### Task objective
Lines from the start of the data through the line containing "Task: estimate the GGA-PBE result for ordered" must be given again exactly. Leave the others out.

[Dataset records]
Q: What does GGA-PBEsol give for InAlP2 in P-4m2?
A: The cell parameter a is 4.008 Å, the c-axis lattice parameter is 5.665 Å, the theoretical density is 3.718 g/cm3, the average nearest-neighbor distance is 2.420 Å, the min. P–1NN distance is 2.385 Å and the distance from P to its farthest first-shell neighbor is 2.527 Å.

Task: estimate the GGA-PBE result for TbMoFe11 in Imm2.
Answer: cell parameter a 4.694 Å, lattice parameter b 8.432 Å and c-axis lattice parameter 8.519 Å

Task: estimate the GGA-PBE result for ordered Si₀.₅Ge₀.₅ in No. 44.
Answer: cell parameter a 3.966 Å, lattice parameter b 6.861 Å, c-axis lattice parameter 6.870 Å, theoretical density 3.578 g/cm3 and average nearest-neighbor distance 2.403 Å

Q: What does r²SCAN give for Pb₃SSe₂ in No. 12?
A: The cell parameter a is 7.484 Å, the lattice parameter b is 12.96 Å, the c-axis lattice parameter is 4.318 Å, the theoretical density is 7.876 g/cm3, the average nearest-neighbor distance is 3.028 Å and the cell angle beta (conventional cell) is 125.2 °.

Task: estimate the GGA-PBE result for ZrHfSi₂O₈ in No. 21 (-0.5% uniaxial deformation along [100]).
Answer: cell parameter a 5.280 Å, lattice parameter b 9.918 Å, c-axis lattice parameter 5.317 Å, theoretical density 5.414 g/cm3, average nearest-neighbor distance 1.844 Å and min. Zr–1NN distance 2.013 Å

Q: What does PBE+D3(BJ) give for ScB₅N₆ in No. 155?
A: The cell parameter a is 4.624 Å, the c-axis lattice parameter is 18.47 Å, the theoretical density is 2.667 g/cm3, the average nearest-neighbor distance is 1.508 Å, the min. N–1NN distance is 1.383 Å and the distance from N to its farthest first-shell neighbor is 1.543 Å.

Task: estimate the rev-vdW-DF2 result for MnBr₂ in No. 12 (under 1 GPa).
Answer: cell parameter a 6.565 Å, lattice parameter b 3.790 Å, c-axis lattice parameter 6.058 Å, theoretical density 4.731 g/cm3, average nearest-neighbor distance 2.659 Å and min. Br–1NN distance 2.659 Å
In experiments on MnBr2 (CdI2 type, P-3m1) at ambient pressure, the density is 4.385 g/cm³ (298 K, pycnometry in toluene).

Q: What does GGA-PBE give for Ge3Si3N8 in Imm2 (-4.5% uniaxial strain along [100])?
A: The cell parameter a is 5.428 Å, the lattice parameter b is 5.693 Å, the c-axis lattice parameter is 8.201 Å, the theoretical density is 5.428 g/cm3, the average nearest-neighbor distance is 1.847 Å and the min. Ge–1NN distance is 1.840 Å.

Task: estimate the r²SCAN result for rutile TaO₂ (-0.5% equibiaxial strain in (001)).
Answer: cell parameter a 4.949 Å, c-axis lattice parameter 2.865 Å, theoretical density 10.08 g/cm3, average nearest-neighbor distance 1.995 Å, min. O–1NN distance 1.995 Å and distance from O to its farthest first-shell neighbor 2.078 Å
In the lab, unstrained TaO2 (tetragonal, P42/mnm) shows a density of 10 g/cm³ (298 K). In the lab, unstrained TaO2 (δ, tP6, P42/mnm) shows a = 4.71 Å.

Q: What does GGA-PBEsol give for Ag2CuSn in P21/m?
A: The cell parameter a is 4.879 Å, the lattice parameter b is 4.569 Å, the c-axis lattice parameter is 6.022 Å, the theoretical density is 9.846 g/cm3, the average nearest-neighbor distance is 2.740 Å and the cell angle beta (conventional cell) is 90.15 °.

Q: What does GGA-PBE give for TiZrBa₂O₆ in No. 123 (-3% equibiaxial strain in (001))?
A: The cell parameter a is 4.028 Å, the c-axis lattice parameter is 8.403 Å, the theoretical density is 6.208 g/cm3, the average nearest-neighbor distance is 2.178 Å, the min. O–1NN distance is 2.003 Å and the distance from O to its farthest first-shell neighbor is 2.199 Å.

Task: estimate the GGA-PBEsol result for Al₈Cu₄Y in No. 139.
Answer: cell parameter a 8.731 Å, c-axis lattice parameter 5.090 Å, theoretical density 4.784 g/cm3, average nearest-neighbor distance 2.617 Å, min. Y–1NN distance 3.033 Å and distance from Y to its farthest first-shell neighbor 3.339 Å
Experimentally, it has a = 8.748, c = 5.146 Å (Mn12Th type).

Q: What does GGA-PBE give for La2Y3LuO9 in Cm (-3% biaxial strain in the (100) plane)?
A: The cell parameter a is 14.78 Å, the lattice parameter b is 3.476 Å, the c-axis lattice parameter is 8.538 Å, the theoretical density is 6.633 g/cm3, the average nearest-neighbor distance is 2.262 Å and the min. La–1NN distance is 2.287 Å.

Task: estimate the GGA-PBE result for NiMgO₂ in No. 12 (-0.75% equibiaxial strain in (001)) (remark: doubtful).
Answer: cell parameter a 15.38 Å, lattice parameter b 2.971 Å, c-axis lattice parameter 5.165 Å, theoretical density 5.134 g/cm3, average nearest-neighbor distance 2.092 Å and min. Mg–1NN distance 2.090 Å

Task: estimate the r²SCAN result for Nb₂Ti₃N₅ in No. 71 (+1% equibiaxial strain in (001)).
Answer: cell parameter a 3.052 Å, lattice parameter b 4.357 Å, c-axis lattice parameter 15.25 Å, theoretical density 6.540 g/cm3, average nearest-neighbor distance 2.133 Å and min. N–1NN distance 2.116 Å

Task: estimate the r²SCAN result for Na3InF6 in Fm-3m.
Answer: cell parameter a 8.403 Å, theoretical density 3.333 g/cm3 and average nearest-neighbor distance 2.249 Å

### Finished exercise
Q: What does GGA-PBEsol give for InAlP2 in P-4m2?
A: The cell parameter a is 4.008 Å, the c-axis lattice parameter is 5.665 Å, the theoretical density is 3.718 g/cm3, the average nearest-neighbor distance is 2.420 Å, the min. P–1NN distance is 2.385 Å and the distance from P to its farthest first-shell neighbor is 2.527 Å.

Task: estimate the GGA-PBE result for TbMoFe11 in Imm2.
Answer: cell parameter a 4.694 Å, lattice parameter b 8.432 Å and c-axis lattice parameter 8.519 Å

Task: estimate the GGA-PBE result for ordered Si₀.₅Ge₀.₅ in No. 44.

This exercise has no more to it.